▸ What is being asked
The records are to be restated in their entirety, word for word.
[Recorded data Boundary: Start]
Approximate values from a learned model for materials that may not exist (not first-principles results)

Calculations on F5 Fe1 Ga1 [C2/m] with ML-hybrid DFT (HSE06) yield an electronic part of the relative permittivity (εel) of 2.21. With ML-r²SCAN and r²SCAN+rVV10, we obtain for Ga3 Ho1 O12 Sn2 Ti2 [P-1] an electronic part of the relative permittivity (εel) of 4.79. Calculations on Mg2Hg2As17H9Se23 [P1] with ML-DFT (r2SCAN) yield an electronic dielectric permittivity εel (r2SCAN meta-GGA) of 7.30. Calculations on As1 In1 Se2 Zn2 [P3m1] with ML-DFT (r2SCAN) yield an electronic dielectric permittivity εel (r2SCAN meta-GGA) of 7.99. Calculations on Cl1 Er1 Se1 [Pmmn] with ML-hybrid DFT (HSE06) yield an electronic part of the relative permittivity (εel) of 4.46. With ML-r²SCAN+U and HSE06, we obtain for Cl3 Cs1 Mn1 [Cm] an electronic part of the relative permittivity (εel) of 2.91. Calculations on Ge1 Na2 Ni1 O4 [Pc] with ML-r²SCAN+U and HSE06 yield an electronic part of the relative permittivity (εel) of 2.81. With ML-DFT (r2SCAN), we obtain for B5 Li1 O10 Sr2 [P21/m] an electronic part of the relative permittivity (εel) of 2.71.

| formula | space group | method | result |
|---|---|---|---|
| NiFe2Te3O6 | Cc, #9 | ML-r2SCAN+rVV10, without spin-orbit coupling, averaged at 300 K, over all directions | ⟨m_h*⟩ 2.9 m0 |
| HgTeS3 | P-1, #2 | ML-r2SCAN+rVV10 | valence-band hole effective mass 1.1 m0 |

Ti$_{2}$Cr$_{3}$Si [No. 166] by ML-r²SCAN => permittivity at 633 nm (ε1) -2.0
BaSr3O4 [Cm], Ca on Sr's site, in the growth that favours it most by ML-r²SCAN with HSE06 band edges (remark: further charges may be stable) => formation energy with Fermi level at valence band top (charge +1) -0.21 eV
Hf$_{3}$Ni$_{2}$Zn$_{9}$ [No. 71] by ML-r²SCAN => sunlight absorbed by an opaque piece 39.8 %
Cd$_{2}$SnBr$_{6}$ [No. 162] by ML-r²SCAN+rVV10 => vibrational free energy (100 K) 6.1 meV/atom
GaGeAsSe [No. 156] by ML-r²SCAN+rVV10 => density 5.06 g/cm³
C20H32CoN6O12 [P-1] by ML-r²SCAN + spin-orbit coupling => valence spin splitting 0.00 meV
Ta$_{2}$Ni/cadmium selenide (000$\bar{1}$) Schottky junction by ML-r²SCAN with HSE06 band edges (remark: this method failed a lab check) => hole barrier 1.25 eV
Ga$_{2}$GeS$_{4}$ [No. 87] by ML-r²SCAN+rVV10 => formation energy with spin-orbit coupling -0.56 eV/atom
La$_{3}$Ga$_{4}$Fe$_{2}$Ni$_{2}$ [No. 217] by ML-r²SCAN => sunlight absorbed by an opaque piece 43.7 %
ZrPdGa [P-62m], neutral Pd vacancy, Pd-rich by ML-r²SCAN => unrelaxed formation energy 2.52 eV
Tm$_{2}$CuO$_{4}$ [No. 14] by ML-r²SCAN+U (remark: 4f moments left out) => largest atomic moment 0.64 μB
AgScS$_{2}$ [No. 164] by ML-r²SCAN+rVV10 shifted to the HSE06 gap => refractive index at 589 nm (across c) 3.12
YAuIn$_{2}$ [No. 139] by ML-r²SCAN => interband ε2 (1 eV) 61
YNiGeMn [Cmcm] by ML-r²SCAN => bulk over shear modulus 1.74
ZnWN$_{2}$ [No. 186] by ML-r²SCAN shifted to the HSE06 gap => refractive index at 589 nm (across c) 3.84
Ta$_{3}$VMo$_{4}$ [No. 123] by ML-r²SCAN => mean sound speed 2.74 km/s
[Recorded data Boundary: End]
▸ Response for this exercise
Approximate values from a learned model for materials that may not exist (not first-principles results)

Calculations on F5 Fe1 Ga1 [C2/m] with ML-hybrid DFT (HSE06) yield an electronic part of the relative permittivity (εel) of 2.21. With ML-r²SCAN and r²SCAN+rVV10, we obtain for Ga3 Ho1 O12 Sn2 Ti2 [P-1] an electronic part of the relative permittivity (εel) of 4.79. Calculations on Mg2Hg2As17H9Se23 [P1] with ML-DFT (r2SCAN) yield an electronic dielectric permittivity εel (r2SCAN meta-GGA) of 7.30. Calculations on As1 In1 Se2 Zn2 [P3m1] with ML-DFT (r2SCAN) yield an electronic dielectric permittivity εel (r2SCAN meta-GGA) of 7.99. Calculations on Cl1 Er1 Se1 [Pmmn] with ML-hybrid DFT (HSE06) yield an electronic part of the relative permittivity (εel) of 4.46. With ML-r²SCAN+U and HSE06, we obtain for Cl3 Cs1 Mn1 [Cm] an electronic part of the relative permittivity (εel) of 2.91. Calculations on Ge1 Na2 Ni1 O4 [Pc] with ML-r²SCAN+U and HSE06 yield an electronic part of the relative permittivity (εel) of 2.81. With ML-DFT (r2SCAN), we obtain for B5 Li1 O10 Sr2 [P21/m] an electronic part of the relative permittivity (εel) of 2.71.

| formula | space group | method | result |
|---|---|---|---|
| NiFe2Te3O6 | Cc, #9 | ML-r2SCAN+rVV10, without spin-orbit coupling, averaged at 300 K, over all directions | ⟨m_h*⟩ 2.9 m0 |
| HgTeS3 | P-1, #2 | ML-r2SCAN+rVV10 | valence-band hole effective mass 1.1 m0 |

Ti$_{2}$Cr$_{3}$Si [No. 166] by ML-r²SCAN => permittivity at 633 nm (ε1) -2.0
BaSr3O4 [Cm], Ca on Sr's site, in the growth that favours it most by ML-r²SCAN with HSE06 band edges (remark: further charges may be stable) => formation energy with Fermi level at valence band top (charge +1) -0.21 eV
Hf$_{3}$Ni$_{2}$Zn$_{9}$ [No. 71] by ML-r²SCAN => sunlight absorbed by an opaque piece 39.8 %
Cd$_{2}$SnBr$_{6}$ [No. 162] by ML-r²SCAN+rVV10 => vibrational free energy (100 K) 6.1 meV/atom
GaGeAsSe [No. 156] by ML-r²SCAN+rVV10 => density 5.06 g/cm³
C20H32CoN6O12 [P-1] by ML-r²SCAN + spin-orbit coupling => valence spin splitting 0.00 meV
Ta$_{2}$Ni/cadmium selenide (000$\bar{1}$) Schottky junction by ML-r²SCAN with HSE06 band edges (remark: this method failed a lab check) => hole barrier 1.25 eV
Ga$_{2}$GeS$_{4}$ [No. 87] by ML-r²SCAN+rVV10 => formation energy with spin-orbit coupling -0.56 eV/atom
La$_{3}$Ga$_{4}$Fe$_{2}$Ni$_{2}$ [No. 217] by ML-r²SCAN => sunlight absorbed by an opaque piece 43.7 %
ZrPdGa [P-62m], neutral Pd vacancy, Pd-rich by ML-r²SCAN => unrelaxed formation energy 2.52 eV
Tm$_{2}$CuO$_{4}$ [No. 14] by ML-r²SCAN+U (remark: 4f moments left out) => largest atomic moment 0.64 μB
AgScS$_{2}$ [No. 164] by ML-r²SCAN+rVV10 shifted to the HSE06 gap => refractive index at 589 nm (across c) 3.12
YAuIn$_{2}$ [No. 139] by ML-r²SCAN => interband ε2 (1 eV) 61
YNiGeMn [Cmcm] by ML-r²SCAN => bulk over shear modulus 1.74
ZnWN$_{2}$ [No. 186] by ML-r²SCAN shifted to the HSE06 gap => refractive index at 589 nm (across c) 3.84
Ta$_{3}$VMo$_{4}$ [No. 123] by ML-r²SCAN => mean sound speed 2.74 km/s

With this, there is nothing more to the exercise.